> **TASK GOAL**
Instruction for the data below: set down exactly the lines from the line with "Se's site, site" to the line with "pair (Y_Hf–Y_Hf), compositionally", inclusive, and no others.

> **Items from a data source**
{"formula": "Sc2(CN2)3 (scandium carbodiimide)", "sg": "R-3c, No. 167", "case": "interstitial Cu atom", "xc": "r2SCAN with HSE06 band edges", "transition level above valence band (+2/+1) [eV]": 1.08, "transition level below conduction band (+2/+1) [eV]": 3.59, "transition level above valence band (+1/-1) [eV]": 3.76, "transition level below conduction band (+1/-1) [eV]": 0.91, "transition level above valence band (-1/-2) [eV]": 4.37, "transition level below conduction band (-1/-2) [eV]": 0.30}
{"formula": "Mg2CdSeS2", "sg": "Cmc21", "case": "Ni on Mg's site", "xc": "r2SCAN+rVV10 with HSE06 band edges", "transition level above valence band (+1/0) [eV]": 0.74, "transition level below conduction band (+1/0) [eV]": 2.70, "transition level above valence band (0/-1) [eV]": 2.80, "transition level below conduction band (0/-1) [eV]": 0.64}
{"formula": "Hg6Si2O7", "sg": "C2/m, No. 12", "case": "interstitial H atom", "xc": "r2SCAN with HSE06 band edges", "remark": "further charges may be stable", "transition level above valence band (+1/0) [eV]": 2.30, "transition level below conduction band (+1/0) [eV]": 0.06}
{"formula": "Si (silicon)", "case": "Se–Se defect pair (Se_Si–Se_Si)", "xc": "r²SCAN", "transition level above valence band (+2/+1) [eV]": 0.41, "transition level above valence band (+1/0) [eV]": 0.66}
{"formula": "Cu2HgO4", "sg": "I41/a, No. 88", "case": "substitutional N impurity at the O site", "xc": "HSE06", "transition level above valence band (+1/0) [eV]": 0.90, "transition level below conduction band (+1/0) [eV]": 0.71, "transition level above valence band (0/-1) [eV]": 1.51, "transition level below conduction band (0/-1) [eV]": 0.09}
{"formula": "HfO2", "sg": "Pca21", "case": "Si on Hf's site next to interstitial O", "xc": "r²SCAN", "remark": "some electrons of Si_Hf–O_i(-4) may be the host's own", "transition level above valence band (-2/-4) [eV]": 4.61}
{"formula": "R-niobium(V) oxide", "case": "Nb self-interstitial", "xc": "HSE06", "transition level above valence band (+5/+4) [eV]": 2.57, "transition level below conduction band (+5/+4) [eV]": 1.24, "transition level above valence band (+4/+3) [eV]": 2.94, "transition level below conduction band (+4/+3) [eV]": 0.87, "transition level above valence band (+3/+1) [eV]": 3.07, "transition level below conduction band (+3/+1) [eV]": 0.75}
{"formula": "α-quartz silicon dioxide", "case": "substitutional Sb impurity at the Si site", "xc": "r2SCAN with HSE06 band edges", "transition level above valence band (+1/0) [eV]": 3.46, "transition level below conduction band (+1/0) [eV]": 4.32, "transition level above valence band (0/-1) [eV]": 4.24, "transition level below conduction band (0/-1) [eV]": 3.54}
{"formula": "Li6Ho(BO3)3", "sg": "P21/c, No. 14", "case": "interstitial H atom", "xc": "r2SCAN with HSE06 band edges", "remark": "4f levels left out", "transition level above valence band (+1/-1) [eV]": 3.59, "transition level below conduction band (+1/-1) [eV]": 3.00}
{"formula": "CuNiSbS3", "sg": "P212121", "case": "N on S's site, site 4a at 0.21 0.13 0.91", "xc": "DD-RSH-CAM", "transition level above valence band (0/-1) [eV]": 0.02, "transition level below conduction band (0/-1) [eV]": 1.75}
{"formula": "BiSbTe3", "sg": "P2/m, No. 10", "case": "Sb self-interstitial", "xc": "r2SCAN+rVV10 with HSE06 band edges", "remark": "further charges may be stable", "transition level above valence band (+3/+1) [eV]": 0.51, "transition level below conduction band (+3/+1) [eV]": 0.13}
{"formula": "CdSiAsP", "sg": "I212121", "case": "O on P's site", "xc": "HSE06", "transition level above valence band (+1/-1) [eV]": 1.44, "transition level below conduction band (+1/-1) [eV]": 0.41}
{"formula": "CdGaON", "sg": "Pca21, No. 29", "case": "substitutional Li impurity at the Cd site", "xc": "DD-RSH-CAM", "transition level above valence band (0/-1) [eV]": 1.44, "transition level below conduction band (0/-1) [eV]": 0.64}
{"formula": "Y3ONS2", "sg": "C2/m, No. 12", "case": "substitutional Eu impurity at the Y site, atomic position 4i: 0.2, 0, 0.67", "xc": "r2SCAN with HSE06 band edges", "transition level above valence band (0/-1) [eV]": 1.94, "transition level below conduction band (0/-1) [eV]": 1.29}
{"formula": "rutile stannic oxide", "case": "substitutional Al impurity at the Sn site", "xc": "HSE06", "transition level above valence band (+1/0) [eV]": 0.57, "transition level below conduction band (+1/0) [eV]": 2.27, "transition level above valence band (0/-1) [eV]": 0.71, "transition level below conduction band (0/-1) [eV]": 2.14}
{"formula": "Na2PtSe2", "sg": "Cmc21", "case": "Br on Se's site, site 4a at 0 0.22 0.5", "xc": "r2SCAN with HSE06 band edges", "transition level above valence band (+1/0) [eV]": 1.02, "transition level below conduction band (+1/0) [eV]": 0.80}
{"formula": "In3GaO6", "sg": "Ia-3, No. 206", "case": "Ga self-interstitial", "xc": "r2SCAN with HSE06 band edges", "remark": "further charges may be stable", "transition level above valence band (+3/+2) [eV]": 2.54, "transition level below conduction band (+3/+2) [eV]": 0.21, "transition level above valence band (+2/+1) [eV]": 2.65, "transition level below conduction band (+2/+1) [eV]": 0.09, "transition level above valence band (+1/0) [eV]": 2.72, "transition level below conduction band (+1/0) [eV]": 0.02}
{"formula": "HfZrO4 (HZO)", "sg": "Pc, No. 7", "case": "Y–Y defect pair (Y_Hf–Y_Hf), compositionally ordered alloy", "xc": "r²SCAN", "remark": "the host may rearrange around Y_Hf–Y_Hf(+1)", "transition level above valence band (+1/0) [eV]": -0.08}
{"formula": "CdMoTeO6 (cadmium telluromolybdate)", "sg": "P-421m, No. 113", "case": "Te antisite on the Mo site", "xc": "HSE06", "transition level above valence band (+2/0) [eV]": 1.15, "transition level below conduction band (+2/0) [eV]": 3.18, "transition level above valence band (0/-2) [eV]": 2.73, "transition level below conduction band (0/-2) [eV]": 1.60}
{"formula": "beta-tin monoselenide", "sg": "Cmcm, No. 63", "case": "vacancy on the Se sublattice", "xc": "r2SCAN+rVV10 with HSE06 band edges", "remark": "further charges may be stable; By its imaginary polar vibration the perfect crystal would distort at 0 K, and these numbers are for the undistorted form", "transition level above valence band (+2/0) [eV]": 0.26, "transition level below conduction band (+2/0) [eV]": 0.22}
{"formula": "Rh2O3(II)-type aluminum oxide", "case": "substitutional Be impurity at the Al site", "xc": "r2SCAN with HSE06 band edges", "remark": "further charges may be stable", "transition level above valence band (0/-1) [eV]": 2.10, "transition level below conduction band (0/-1) [eV]": 5.39}
{"formula": "La6WO12", "sg": "R-3, No. 148", "case": "substitutional Co impurity at the W site", "xc": "HSE06", "remark": "further charges may be stable", "transition level above valence band (-3/-4) [eV]": 2.66, "transition level below conduction band (-3/-4) [eV]": 1.90}
{"formula": "Zn8TeSe7", "sg": "F-43m, No. 216", "case": "Se self-interstitial", "xc": "r2SCAN with HSE06 band edges", "transition level above valence band (+2/+1) [eV]": 0.10, "transition level below conduction band (+2/+1) [eV]": 2.03, "transition level above valence band (+1/0) [eV]": 0.27, "transition level below conduction band (+1/0) [eV]": 1.86}
{"formula": "Zn2GaO2N", "sg": "Cmc21, No. 36", "case": "substitutional Tm impurity at the Zn site", "xc": "HSE06", "remark": "4f levels left out", "transition level above valence band (+1/0) [eV]": 2.61, "transition level below conduction band (+1/0) [eV]": 0.03}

> **RESPONSE BOX**
{"formula": "Na2PtSe2", "sg": "Cmc21", "case": "Br on Se's site, site 4a at 0 0.22 0.5", "xc": "r2SCAN with HSE06 band edges", "transition level above valence band (+1/0) [eV]": 1.02, "transition level below conduction band (+1/0) [eV]": 0.80}
{"formula": "In3GaO6", "sg": "Ia-3, No. 206", "case": "Ga self-interstitial", "xc": "r2SCAN with HSE06 band edges", "remark": "further charges may be stable", "transition level above valence band (+3/+2) [eV]": 2.54, "transition level below conduction band (+3/+2) [eV]": 0.21, "transition level above valence band (+2/+1) [eV]": 2.65, "transition level below conduction band (+2/+1) [eV]": 0.09, "transition level above valence band (+1/0) [eV]": 2.72, "transition level below conduction band (+1/0) [eV]": 0.02}
{"formula": "HfZrO4 (HZO)", "sg": "Pc, No. 7", "case": "Y–Y defect pair (Y_Hf–Y_Hf), compositionally ordered alloy", "xc": "r²SCAN", "remark": "the host may rearrange around Y_Hf–Y_Hf(+1)", "transition level above valence band (+1/0) [eV]": -0.08}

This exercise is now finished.